→ **Work to complete**
Copy all lines below containing "r²SCAN".

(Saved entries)
_ _ _ _ _ _ _

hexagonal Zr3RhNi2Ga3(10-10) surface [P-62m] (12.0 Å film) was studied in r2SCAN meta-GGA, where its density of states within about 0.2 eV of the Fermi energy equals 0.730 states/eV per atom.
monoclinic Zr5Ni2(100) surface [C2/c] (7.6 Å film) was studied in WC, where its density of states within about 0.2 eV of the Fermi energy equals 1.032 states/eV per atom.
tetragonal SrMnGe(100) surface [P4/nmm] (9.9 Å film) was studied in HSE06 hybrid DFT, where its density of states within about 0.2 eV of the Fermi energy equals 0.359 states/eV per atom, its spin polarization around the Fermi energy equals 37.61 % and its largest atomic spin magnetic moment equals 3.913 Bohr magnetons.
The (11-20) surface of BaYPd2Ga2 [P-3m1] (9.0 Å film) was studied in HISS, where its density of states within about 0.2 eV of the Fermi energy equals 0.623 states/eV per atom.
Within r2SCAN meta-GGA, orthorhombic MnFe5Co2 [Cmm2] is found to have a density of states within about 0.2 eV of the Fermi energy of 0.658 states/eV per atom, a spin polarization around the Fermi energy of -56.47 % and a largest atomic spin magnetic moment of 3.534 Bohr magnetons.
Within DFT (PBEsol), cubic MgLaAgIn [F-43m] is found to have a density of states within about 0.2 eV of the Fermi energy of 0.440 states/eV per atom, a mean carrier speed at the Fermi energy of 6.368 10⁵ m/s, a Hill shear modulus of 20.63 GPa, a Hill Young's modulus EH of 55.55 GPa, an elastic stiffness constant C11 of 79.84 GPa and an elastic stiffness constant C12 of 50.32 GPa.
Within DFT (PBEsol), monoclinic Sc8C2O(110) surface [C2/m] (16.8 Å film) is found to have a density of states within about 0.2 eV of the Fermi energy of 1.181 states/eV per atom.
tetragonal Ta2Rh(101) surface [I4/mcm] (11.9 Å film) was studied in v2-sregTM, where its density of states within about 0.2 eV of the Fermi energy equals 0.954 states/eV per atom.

_ _ _ _ _ _ _

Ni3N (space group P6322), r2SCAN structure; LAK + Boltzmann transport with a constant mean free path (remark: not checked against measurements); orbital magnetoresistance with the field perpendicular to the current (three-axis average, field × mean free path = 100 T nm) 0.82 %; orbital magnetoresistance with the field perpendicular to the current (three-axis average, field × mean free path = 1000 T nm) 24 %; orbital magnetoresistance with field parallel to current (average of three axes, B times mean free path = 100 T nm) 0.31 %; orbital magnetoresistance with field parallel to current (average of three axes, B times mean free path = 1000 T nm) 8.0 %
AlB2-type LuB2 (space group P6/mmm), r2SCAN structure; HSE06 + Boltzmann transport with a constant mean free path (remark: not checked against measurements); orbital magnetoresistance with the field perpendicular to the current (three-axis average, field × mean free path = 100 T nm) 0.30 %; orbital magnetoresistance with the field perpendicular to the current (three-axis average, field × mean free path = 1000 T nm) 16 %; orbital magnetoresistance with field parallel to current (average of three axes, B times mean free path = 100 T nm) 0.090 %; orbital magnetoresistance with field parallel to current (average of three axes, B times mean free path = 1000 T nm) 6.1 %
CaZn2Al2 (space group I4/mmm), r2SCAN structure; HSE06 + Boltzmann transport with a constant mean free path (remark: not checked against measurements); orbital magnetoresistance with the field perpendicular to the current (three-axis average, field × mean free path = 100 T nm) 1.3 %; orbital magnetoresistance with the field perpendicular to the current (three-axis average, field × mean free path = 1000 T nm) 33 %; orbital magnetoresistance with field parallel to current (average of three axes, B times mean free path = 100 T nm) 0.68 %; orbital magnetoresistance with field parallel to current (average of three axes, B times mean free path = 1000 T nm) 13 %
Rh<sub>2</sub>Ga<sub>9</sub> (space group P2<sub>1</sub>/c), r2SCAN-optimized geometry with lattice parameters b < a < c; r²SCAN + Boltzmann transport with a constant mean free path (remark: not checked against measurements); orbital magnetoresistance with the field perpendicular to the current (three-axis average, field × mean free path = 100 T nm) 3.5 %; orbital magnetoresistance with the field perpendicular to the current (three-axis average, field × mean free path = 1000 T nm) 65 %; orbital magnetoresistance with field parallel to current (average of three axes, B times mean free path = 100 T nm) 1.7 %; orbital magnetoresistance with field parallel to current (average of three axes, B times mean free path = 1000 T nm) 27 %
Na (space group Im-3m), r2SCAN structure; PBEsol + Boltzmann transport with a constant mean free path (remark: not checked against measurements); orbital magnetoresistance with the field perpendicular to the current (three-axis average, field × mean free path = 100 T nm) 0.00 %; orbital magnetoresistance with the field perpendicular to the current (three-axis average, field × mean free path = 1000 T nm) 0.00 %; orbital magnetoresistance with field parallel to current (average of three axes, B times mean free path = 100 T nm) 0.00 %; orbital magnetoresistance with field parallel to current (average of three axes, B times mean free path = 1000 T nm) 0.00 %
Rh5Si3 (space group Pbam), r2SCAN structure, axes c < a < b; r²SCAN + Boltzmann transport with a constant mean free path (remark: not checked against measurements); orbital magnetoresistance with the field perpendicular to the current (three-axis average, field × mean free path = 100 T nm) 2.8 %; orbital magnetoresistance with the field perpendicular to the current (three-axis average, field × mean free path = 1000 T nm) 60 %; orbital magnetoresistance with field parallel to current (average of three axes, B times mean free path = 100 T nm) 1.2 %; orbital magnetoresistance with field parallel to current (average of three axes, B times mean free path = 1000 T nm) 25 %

_ _ _ _ _ _ _

→ **Response**
Rh<sub>2</sub>Ga<sub>9</sub> (space group P2<sub>1</sub>/c), r2SCAN-optimized geometry with lattice parameters b < a < c; r²SCAN + Boltzmann transport with a constant mean free path (remark: not checked against measurements); orbital magnetoresistance with the field perpendicular to the current (three-axis average, field × mean free path = 100 T nm) 3.5 %; orbital magnetoresistance with the field perpendicular to the current (three-axis average, field × mean free path = 1000 T nm) 65 %; orbital magnetoresistance with field parallel to current (average of three axes, B times mean free path = 100 T nm) 1.7 %; orbital magnetoresistance with field parallel to current (average of three axes, B times mean free path = 1000 T nm) 27 %
Rh5Si3 (space group Pbam), r2SCAN structure, axes c < a < b; r²SCAN + Boltzmann transport with a constant mean free path (remark: not checked against measurements); orbital magnetoresistance with the field perpendicular to the current (three-axis average, field × mean free path = 100 T nm) 2.8 %; orbital magnetoresistance with the field perpendicular to the current (three-axis average, field × mean free path = 1000 T nm) 60 %; orbital magnetoresistance with field parallel to current (average of three axes, B times mean free path = 100 T nm) 1.2 %; orbital magnetoresistance with field parallel to current (average of three axes, B times mean free path = 1000 T nm) 25 %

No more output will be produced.